Starting at the line that holds "As4HfNi2Pd2TiZr, Pm, DFT-r2SCAN, Zr" and stopping at the line that holds "NaSbCl2F4, P42/m, DFT-r2SCAN, Sb", restate the records below word for word, with both of those lines included.

^^^^

Formula, Symmetry, Method, Result
RbPdAsS4, I4/mcm, r²SCAN+rVV10, As NQCC (absolute value) 23.8 MHz; highest zero-field quadrupole resonance frequency of the As nuclei 11.9 MHz; principal component of the electric field gradient at the sulfur site 18.1 ×10²¹ V/m²; S quadrupolar asymmetry parameter ηQ 0.83; S NQCC (absolute value) 30.3 MHz; highest zero-field quadrupole resonance frequency of the S nuclei 16.8 MHz
HfO6Sr2V, C2/m, r²SCAN+U, Hf NQCC (absolute value) 704 MHz; highest zero-field quadrupole resonance frequency of the Hf nuclei 150 MHz; principal component of the electric field gradient at the vanadium site 5.89 ×10²¹ V/m²; V quadrupolar asymmetry parameter ηQ 0.16; V NQCC (absolute value) 7.41 MHz; highest zero-field quadrupole resonance frequency of the V nuclei 1.58 MHz
OSb2Sc4, I4/mmm, DFT-r2SCAN, O NQCC (absolute value) 2.49 MHz; highest zero-field quadrupole resonance frequency of the O nuclei 0.746 MHz
LiLa2Rh4P3, P-4m2, DFT-r2SCAN, La NQCC (absolute value) 33.3 MHz; highest zero-field quadrupole resonance frequency of the La nuclei 7.05 MHz
IInS, P21/c, r²SCAN+rVV10, S NQCC (absolute value) 13.6 MHz; highest zero-field quadrupole resonance frequency of the S nuclei 7.11 MHz; principal component of the electric field gradient at the iodine site 44.5 ×10²¹ V/m²; I quadrupolar asymmetry parameter ηQ 0.47; I NQCC (absolute value) 741 MHz; highest zero-field quadrupole resonance frequency of the I nuclei 214 MHz
AlCoLa, C2/m, DFT-r2SCAN, Co NQCC (absolute value) 104 MHz; highest zero-field quadrupole resonance frequency of the Co nuclei 22.1 MHz; principal component of the electric field gradient at the aluminum site 2.81 ×10²¹ V/m²; Al quadrupolar asymmetry parameter ηQ 0.92; Al NQCC (absolute value) 9.95 MHz; highest zero-field quadrupole resonance frequency of the Al nuclei 2.67 MHz
CaGeO4Zn, Cmcm, DFT-r2SCAN, Zn NQCC (absolute value) 19.7 MHz; highest zero-field quadrupole resonance frequency of the Zn nuclei 5.32 MHz; principal component of the electric field gradient at the germanium site 3.79 ×10²¹ V/m²; Ge quadrupolar asymmetry parameter ηQ 0.52; Ge NQCC (absolute value) 17.9 MHz; highest zero-field quadrupole resonance frequency of the Ge nuclei 2.92 MHz
B2O6RhSr, R-3, DFT-r2SCAN, O NQCC (absolute value) 5.28 MHz; highest zero-field quadrupole resonance frequency of the O nuclei 1.46 MHz
BiCdCsI6, P312, r²SCAN+rVV10, Bi NQCC (absolute value) 8.69 MHz; highest zero-field quadrupole resonance frequency of the Bi nuclei 1.45 MHz; principal component of the electric field gradient at the cadmium site -0.52 ×10²¹ V/m²; Cd quadrupolar asymmetry parameter ηQ 0.00; principal component of the electric field gradient at the iodine site -31.9 ×10²¹ V/m²; I quadrupolar asymmetry parameter ηQ 0.74
As4HfNi2Pd2TiZr, Pm, DFT-r2SCAN, Zr NQCC (absolute value) 13.7 MHz; highest zero-field quadrupole resonance frequency of the Zr nuclei 4.10 MHz; principal component of the electric field gradient at the titanium site 0.63 ×10²¹ V/m²; Ti quadrupolar asymmetry parameter ηQ 0.87; Ti NQCC (absolute value) 3.74 MHz; highest zero-field quadrupole resonance frequency of the Ti nuclei 0.736 MHz
LiCaGaF6, P-31c, DFT-r2SCAN, Ca NQCC (absolute value) 1.01 MHz; highest zero-field quadrupole resonance frequency of the Ca nuclei 0.216 MHz; principal component of the electric field gradient at the gallium site 0.57 ×10²¹ V/m²; Ga quadrupolar asymmetry parameter ηQ 0.00; Ga NQCC (absolute value) 2.36 MHz; highest zero-field quadrupole resonance frequency of the Ga nuclei 1.18 MHz
CaCoLa2Sr, P4/mmm, DFT-r2SCAN, Ca NQCC (absolute value) 5.50 MHz; highest zero-field quadrupole resonance frequency of the Ca nuclei 1.18 MHz; principal component of the electric field gradient at the lanthanum site -3.70 ×10²¹ V/m²; La quadrupolar asymmetry parameter ηQ 0.06; La NQCC (absolute value) 18.4 MHz; highest zero-field quadrupole resonance frequency of the La nuclei 3.95 MHz
IrNiO6Pd, P-31c, r²SCAN+U, O NQCC (absolute value) 6.28 MHz; highest zero-field quadrupole resonance frequency of the O nuclei 1.83 MHz
NaSbCl2F4, P42/m, DFT-r2SCAN, Sb NQCC (absolute value) 92.6 MHz; highest zero-field quadrupole resonance frequency of the Sb nuclei 27.7 MHz; principal component of the electric field gradient at the chlorine site 24.5 ×10²¹ V/m²; Cl quadrupolar asymmetry parameter ηQ 0.00; Cl NQCC (absolute value) 48.3 MHz; highest zero-field quadrupole resonance frequency of the Cl nuclei 24.2 MHz
AsGaNi2, P21/c, DFT-r2SCAN, As NQCC (absolute value) 56.1 MHz; highest zero-field quadrupole resonance frequency of the As nuclei 28.8 MHz
Tl2SrCuCl5, Cmc21, r²SCAN+rVV10, Cu NQCC (absolute value) 12.6 MHz; highest zero-field quadrupole resonance frequency of the Cu nuclei 6.62 MHz
F3KMn, I4/mcm, r²SCAN+U, Mn NQCC (absolute value) 1.97 MHz; highest zero-field quadrupole resonance frequency of the Mn nuclei 0.592 MHz
BiBr6MnTl, P-31c, r²SCAN+U+rVV10, Br NQCC (absolute value) 139 MHz; highest zero-field quadrupole resonance frequency of the Br nuclei 75.9 MHz
BInIr2Ni, P4/mmm, DFT-r2SCAN, In NQCC (absolute value) 96.6 MHz; highest zero-field quadrupole resonance frequency of the In nuclei 16.1 MHz; principal component of the electric field gradient at the boron site 0.48 ×10²¹ V/m²; B quadrupolar asymmetry parameter ηQ 0.00; B NQCC (absolute value) 0.475 MHz; highest zero-field quadrupole resonance frequency of the B nuclei 0.237 MHz
H6NaNiY, F-43m, DFT-r2SCAN, H NQCC (absolute value) 0.030 MHz; highest zero-field quadrupole resonance frequency of the H nuclei 0.028 MHz
O9Sr3Ti2V, C2/m, r²SCAN+U, V NQCC (absolute value) 4.28 MHz; highest zero-field quadrupole resonance frequency of the V nuclei 0.918 MHz
CrSbTe3, Pnma, r²SCAN+rVV10, Sb NQCC (absolute value) 191 MHz; highest zero-field quadrupole resonance frequency of the Sb nuclei 56.3 MHz
EuGaGe, P63/mmc, DFT-r2SCAN, Ge NQCC (absolute value) 15.0 MHz; highest zero-field quadrupole resonance frequency of the Ge nuclei 2.50 MHz
Ti4C2SeS, P-6m2, DFT-r2SCAN, S NQCC (absolute value) 3.24 MHz; highest zero-field quadrupole resonance frequency of the S nuclei 1.62 MHz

^^^^

• **ANSWER TO THE PROBLEM**
As4HfNi2Pd2TiZr, Pm, DFT-r2SCAN, Zr NQCC (absolute value) 13.7 MHz; highest zero-field quadrupole resonance frequency of the Zr nuclei 4.10 MHz; principal component of the electric field gradient at the titanium site 0.63 ×10²¹ V/m²; Ti quadrupolar asymmetry parameter ηQ 0.87; Ti NQCC (absolute value) 3.74 MHz; highest zero-field quadrupole resonance frequency of the Ti nuclei 0.736 MHz
LiCaGaF6, P-31c, DFT-r2SCAN, Ca NQCC (absolute value) 1.01 MHz; highest zero-field quadrupole resonance frequency of the Ca nuclei 0.216 MHz; principal component of the electric field gradient at the gallium site 0.57 ×10²¹ V/m²; Ga quadrupolar asymmetry parameter ηQ 0.00; Ga NQCC (absolute value) 2.36 MHz; highest zero-field quadrupole resonance frequency of the Ga nuclei 1.18 MHz
CaCoLa2Sr, P4/mmm, DFT-r2SCAN, Ca NQCC (absolute value) 5.50 MHz; highest zero-field quadrupole resonance frequency of the Ca nuclei 1.18 MHz; principal component of the electric field gradient at the lanthanum site -3.70 ×10²¹ V/m²; La quadrupolar asymmetry parameter ηQ 0.06; La NQCC (absolute value) 18.4 MHz; highest zero-field quadrupole resonance frequency of the La nuclei 3.95 MHz
IrNiO6Pd, P-31c, r²SCAN+U, O NQCC (absolute value) 6.28 MHz; highest zero-field quadrupole resonance frequency of the O nuclei 1.83 MHz
NaSbCl2F4, P42/m, DFT-r2SCAN, Sb NQCC (absolute value) 92.6 MHz; highest zero-field quadrupole resonance frequency of the Sb nuclei 27.7 MHz; principal component of the electric field gradient at the chlorine site 24.5 ×10²¹ V/m²; Cl quadrupolar asymmetry parameter ηQ 0.00; Cl NQCC (absolute value) 48.3 MHz; highest zero-field quadrupole resonance frequency of the Cl nuclei 24.2 MHz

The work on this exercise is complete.